• _Required work_:
Should a line below contain the word "mesh", report it.

• _Data supplied_:
################
DAV:  33    -0.216276084819E+03   -0.33329E-02   -0.61444E-02  9460   0.262E+00    0.178E-01
DAV:  34    -0.216276841316E+03   -0.75650E-03   -0.96469E-03  9676   0.103E+00    0.120E-01
DAV:  35    -0.216276937035E+03   -0.95719E-04   -0.12820E-03  9206   0.433E-01    0.110E-01
DAV:  36    -0.216276944112E+03   -0.70766E-05   -0.29146E-02  9640   0.181E+00    0.116E-01
DAV:  37    -0.216277285271E+03   -0.34116E-03   -0.10738E-02  9996   0.112E+00    0.867E-02
DAV:  38    -0.216277677390E+03   -0.39212E-03   -0.69400E-04  8460   0.277E-01    0.565E-02
DAV:  39    -0.216277745216E+03   -0.67826E-04   -0.75189E-05  5988   0.144E-01    0.242E-02
DAV:  40    -0.216277753541E+03   -0.83246E-05   -0.10222E-04  4364   0.122E-01    0.256E-02
DAV:  41    -0.216277764223E+03   -0.10682E-04   -0.67642E-05  3884   0.115E-01    0.198E-02
DAV:  42    -0.216277767799E+03   -0.35761E-05   -0.39787E-05  3876   0.831E-02
   1 F= -.21627777E+03 E0= -.21627777E+03  d E =-.141985E-31  mag=     6.0000

Sr4MnCl10, as DFT relaxed it:
P-1; a 6.719, b 7.420, c 8.419, α 96.0, β 111.1, γ 90.2
Sr 2i 0.172 0.440 0.298
Sr 2i 0.614 0.917 0.281
Mn 1a 0.000 0.000 0.000
Cl 2i 0.433 0.756 0.506
Cl 2i 0.191 0.705 0.054
Cl 2i 0.660 0.822 0.940
Cl 2i 0.034 0.066 0.312
Cl 2i 0.213 0.429 0.670
Sr has 8 Cl at 2.83–3.38 Å; Mn has 6 Cl at 2.50–2.55 Å.

The relaxation of Sr4MnCl10 on the coarser k-mesh, printed by the script:
step   energy/eV  volume/Å³  force/(eV/Å)  pressure/GPa  cycles
   1  -191.56242    387.549        0.0453         0.336      24
   2  -191.55376    395.349        0.0423        -0.301      14
   3  -191.56713     389.18        0.0031         0.073      14

VASP's OSZICAR for Sr4MnCl10, on the final 4×3×3 k-mesh:
       N       E                     dE             d eps       ncg     rms          rms(c)
DAV:   1     0.104113360733E+04    0.10411E+04   -0.63387E+04  9224   0.159E+03
DAV:   2    -0.115735218172E+03   -0.11569E+04   -0.11041E+04 10972   0.478E+02
DAV:   3    -0.236493535946E+03   -0.12076E+03   -0.12000E+03 10744   0.165E+02
DAV:   4    -0.239976270609E+03   -0.34827E+01   -0.34647E+01 10096   0.245E+01
DAV:   5    -0.240192998685E+03   -0.21673E+00   -0.21617E+00  9744   0.524E+00
DAV:   6    -0.240206127687E+03   -0.13129E-01   -0.13105E-01 10896   0.162E+00    0.200E+01
DAV:   7    -0.193700256387E+03    0.46506E+02   -0.19176E+01 10328   0.404E+01    0.859E+00
DAV:   8    -0.192255742150E+03    0.14445E+01   -0.31117E+00 10640   0.158E+01    0.119E+01
DAV:   9    -0.191979301106E+03    0.27644E+00   -0.51116E-01 10264   0.458E+00    0.104E+01
DAV:  10    -0.191573709712E+03    0.40559E+00   -0.73409E-01 10392   0.643E+00    0.621E+00
DAV:  11    -0.191518003381E+03    0.55706E-01   -0.83134E-01 10024   0.451E+00    0.184E+00
DAV:  12    -0.191552843666E+03   -0.34840E-01   -0.11747E-01 10136   0.401E+00    0.163E+00
DAV:  13    -0.191564297888E+03   -0.11454E-01   -0.17038E-02  9560   0.700E-01    0.151E+00
DAV:  14    -0.191567071237E+03   -0.27733E-02   -0.87521E-03 10152   0.202E+00    0.879E-01
DAV:  15    -0.191567525809E+03   -0.45457E-03   -0.12812E-03  9880   0.343E-01    0.327E-01
DAV:  16    -0.191567587389E+03   -0.61580E-04   -0.83755E-04 10528   0.645E-01    0.118E-01
DAV:  17    -0.191567589010E+03   -0.16209E-05   -0.25274E-04  9220   0.987E-02    0.648E-02
DAV:  18    -0.191567560609E+03    0.28401E-04   -0.71055E-05 10088   0.838E-02    0.435E-02
DAV:  19    -0.191567512202E+03    0.48408E-04   -0.32404E-05  9412   0.562E-02    0.471E-02
DAV:  20    -0.191567519989E+03   -0.77869E-05   -0.31553E-06  5188   0.236E-02    0.132E-02
DAV:  21    -0.191567517562E+03    0.24266E-05   -0.33534E-06  5632   0.313E-02
   1 F= -.19156752E+03 E0= -.19156752E+03  d E =-.212158E-16  mag=     5.0000

Eu2MnCl6, as DFT relaxed it:
P21/c; a 6.392, b 7.483, c 11.045, α 90.0, β 123.9, γ 90.0
Eu 4e 0.214 0.110 0.755
Mn 2d 0.500 0.500 0.000
Cl 4e 0.285 0.805 0.943
Cl 4e 0.115 0.332 0.943
Cl 4e 0.638 0.970 0.757
Eu has 8 Cl at 2.88–3.16 Å; Mn has 6 Cl at 2.46–2.55 Å.

The relaxation of Eu2MnCl6 on the coarser k-mesh, printed by the script:
step   energy/eV  volume/Å³  force/(eV/Å)  pressure/GPa  cycles
   1  -300.35371    445.171         0.027        -0.379      48
   2  -300.36168    436.323        0.0259         0.268      28
   3  -300.36597      438.7        0.0356         0.085      28
   4  -300.36581    439.167        0.0294         0.049      26
   5  -300.36632    438.748        0.0048         0.113      28

VASP's OSZICAR for Eu2MnCl6, on the final 4×3×3 k-mesh:
       N       E                     dE             d eps       ncg     rms          rms(c)
DAV:   1     0.284509107199E+04    0.28451E+04   -0.80212E+04  8080   0.178E+03
DAV:   2     0.395177298763E+03   -0.24499E+04   -0.22405E+04  9256   0.568E+02
DAV:   3    -0.247229619194E+03   -0.64241E+03   -0.58379E+03 12896   0.319E+02
DAV:   4    -0.332912364880E+03   -0.85683E+02   -0.83018E+02 15504   0.135E+02
DAV:   5    -0.336953524025E+03   -0.40412E+01   -0.38667E+01 15160   0.297E+01
DAV:   6    -0.337350433944E+03   -0.39691E+00   -0.37847E+00 15616   0.874E+00    0.827E+01
DAV:   7    -0.296083132277E+03    0.41267E+02   -0.89453E+01 14072   0.812E+01    0.452E+01
DAV:   8    -0.299802794440E+03   -0.37197E+01   -0.76017E+00 13848   0.311E+01    0.320E+01
DAV:   9    -0.300151647615E+03   -0.34885E+00   -0.34746E+00 13976   0.185E+01    0.298E+01
DAV:  10    -0.300182880592E+03   -0.31233E-01   -0.14142E+00 14264   0.604E+00    0.171E+01
DAV:  11    -0.300310833323E+03   -0.12795E+00   -0.83869E-01 13464   0.493E+00    0.800E+00
DAV:  12    -0.300301406657E+03    0.94267E-02   -0.64745E-01 14192   0.487E+00    0.418E+00
DAV:  13    -0.300328451701E+03   -0.27045E-01   -0.22139E-01 15656   0.219E+00    0.124E+00
DAV:  14    -0.300337376166E+03   -0.89245E-02   -0.12647E-01 15504   0.119E+00    0.711E-01
DAV:  15    -0.300344878538E+03   -0.75024E-02   -0.86328E-02 15656   0.856E-01    0.818E-01
DAV:  16    -0.300350524096E+03   -0.56456E-02   -0.59435E-02 15584   0.696E-01    0.740E-01
DAV:  17    -0.300354401625E+03   -0.38775E-02   -0.42439E-02 15672   0.577E-01    0.540E-01
DAV:  18    -0.300357378452E+03   -0.29768E-02   -0.30741E-02 15560   0.461E-01    0.264E-01
DAV:  19    -0.300359544590E+03   -0.21661E-02   -0.22345E-02 15680   0.391E-01    0.143E-01
DAV:  20    -0.300361103628E+03   -0.15590E-02   -0.16305E-02 15680   0.316E-01    0.947E-02
DAV:  21    -0.300362385595E+03   -0.12820E-02   -0.12354E-02 15440   0.262E-01    0.515E-02
DAV:  22    -0.300363335861E+03   -0.95027E-03   -0.94495E-03 14096   0.222E-01    0.504E-02
DAV:  23    -0.300364051592E+03   -0.71573E-03   -0.71656E-03 12056   0.190E-01    0.631E-02
DAV:  24    -0.300364611649E+03   -0.56006E-03   -0.55229E-03 11200   0.164E-01    0.671E-02
DAV:  25    -0.300365047503E+03   -0.43585E-03   -0.43420E-03 10712   0.159E-01    0.687E-02
DAV:  26    -0.300365372104E+03   -0.32460E-03   -0.33079E-03  9048   0.128E-01    0.731E-02
DAV:  27    -0.300365610804E+03   -0.23870E-03   -0.24919E-03  8440   0.114E-01    0.639E-02
DAV:  28    -0.300365794221E+03   -0.18342E-03   -0.19307E-03  7960   0.953E-02    0.631E-02
DAV:  29    -0.300365935516E+03   -0.14129E-03   -0.15001E-03  7768   0.853E-02    0.675E-02
DAV:  30    -0.300366044513E+03   -0.10900E-03   -0.11572E-03  7352   0.739E-02    0.716E-02
DAV:  31    -0.300366127888E+03   -0.83375E-04   -0.89729E-04  7040   0.667E-02    0.761E-02
DAV:  32    -0.300366191300E+03   -0.63412E-04   -0.69957E-04  6792   0.597E-02    0.790E-02
DAV:  33    -0.300366240630E+03   -0.49330E-04   -0.54857E-04  6512   0.546E-02    0.821E-02
DAV:  34    -0.300366278491E+03   -0.37861E-04   -0.43189E-04  6288   0.493E-02    0.850E-02
DAV:  35    -0.300366308365E+03   -0.29874E-04   -0.34096E-04  6360   0.456E-02    0.891E-02
DAV:  36    -0.300366332090E+03   -0.23725E-04   -0.27396E-04  6064   0.433E-02    0.955E-02
DAV:  37    -0.300366351171E+03   -0.19081E-04   -0.22224E-04  6456   0.417E-02    0.106E-01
################
• _Answer to the problem_:
The relaxation of Sr4MnCl10 on the coarser k-mesh, printed by the script:
VASP's OSZICAR for Sr4MnCl10, on the final 4×3×3 k-mesh:
The relaxation of Eu2MnCl6 on the coarser k-mesh, printed by the script:
VASP's OSZICAR for Eu2MnCl6, on the final 4×3×3 k-mesh:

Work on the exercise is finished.